*Problem to solve*.
When you reach the line containing "Y2FeIrGa4 in Amm2, No." in the data below, begin returning lines exactly as written, and stop once the line containing "GdAu2In in Fm-3m, (110)" has been returned.
──────── Supplied information ────────
ScInAlN3 in C2/c, No. 15 by DFT-PBEsol (remark: doubtful) => hole effective mass mh* harmonically averaged over directions 0.592 m_e
Cu2Al2STe3 in C2, P substituting for S, 1 in 4 by DFT (r2SCAN) => a-axis lattice constant 13.02 Å, b-axis lattice constant 5.836 Å, c 5.844 Å, mean dopant–neighbour distance over the 4 closest atoms 2.281 Å, ΔV/V (per-atom volumes) 0.161 %
VMo in Fd-3m, No. 227, neutral vanadium vacancy, 32-atom supercell by r2SCAN+D3(BJ) => electronic density of states near the Fermi level (within about 0.4 eV) 0.872 states/eV per atom
Ge5Si in P2_1, No. 4, neutral germanium vacancy (site 2 of 5), Si-rich limit, 24-atom supercell by DFT (r2SCAN) => formation energy 3.07 eV
Cu2Ti3O8 in C2/m, No. 12 by r2SCAN+D3(BJ) (remark: not the ground state) => calculated largest gap near EF 0.863 eV, calculated ε(lowest unoccupied) − ε(highest occupied) 0.863 eV
Cs2PoI6(111) in Fm-3m, No. 225, film thickness 6.8 Å by hybrid DFT (HSE06) => γ_surf 0.04 J/m2
Mg2AgGa8 in Cmmm, Sn substituting for Ga (site 3 of 3), 1 in 24 by DFT (r2SCAN) => electronic density of states near the Fermi level (within about 0.4 eV) 0.331 states/eV per atom
Y4PtZn2Al(11-20) in R-3m, No. 166, film thickness 9.9 Å by hybrid DFT (HSE06) (remark: doubtful: it includes the strain energy of another functional's geometry) => γ_surf 1.11 J/m2
Y2FeIrGa4 in Amm2, No. 38, neutral iridium-on-yttrium antisite (next to 2 Fe, 10 Ga, 3 Ir and 2 Y), 32-atom supercell by r2SCAN+rVV10 (remark: not the ground state) => electronic density of states near the Fermi level (within about 0.4 eV) 0.483 states/eV per atom, spin polarization near the Fermi level -16.10 %, net μ_spin per cell 9.568 Bohr magnetons, maximum spin magnetic moment on a single atom 2.661 Bohr magnetons
GdAu2In in Fm-3m, (110) surface, 9.8 Å film by DFT-PBEsol => γ_surf 1.06 J/m2
TiSi2C3 in Cm, No. 8, aluminum at the silicon position (site 1 of 4), substituted fraction x = 1/16 by DFT (LDA) => net μ_spin per cell 1 Bohr magnetons, maximum spin magnetic moment on a single atom 0.244 Bohr magnetons
Sr3Sn12P2Se13 in P1, far pair by DFT (r2SCAN) => minimum distance between the two phosphorus atoms 6.071 Å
────────
*Exercise answer*.
Y2FeIrGa4 in Amm2, No. 38, neutral iridium-on-yttrium antisite (next to 2 Fe, 10 Ga, 3 Ir and 2 Y), 32-atom supercell by r2SCAN+rVV10 (remark: not the ground state) => electronic density of states near the Fermi level (within about 0.4 eV) 0.483 states/eV per atom, spin polarization near the Fermi level -16.10 %, net μ_spin per cell 9.568 Bohr magnetons, maximum spin magnetic moment on a single atom 2.661 Bohr magnetons
GdAu2In in Fm-3m, (110) surface, 9.8 Å film by DFT-PBEsol => γ_surf 1.06 J/m2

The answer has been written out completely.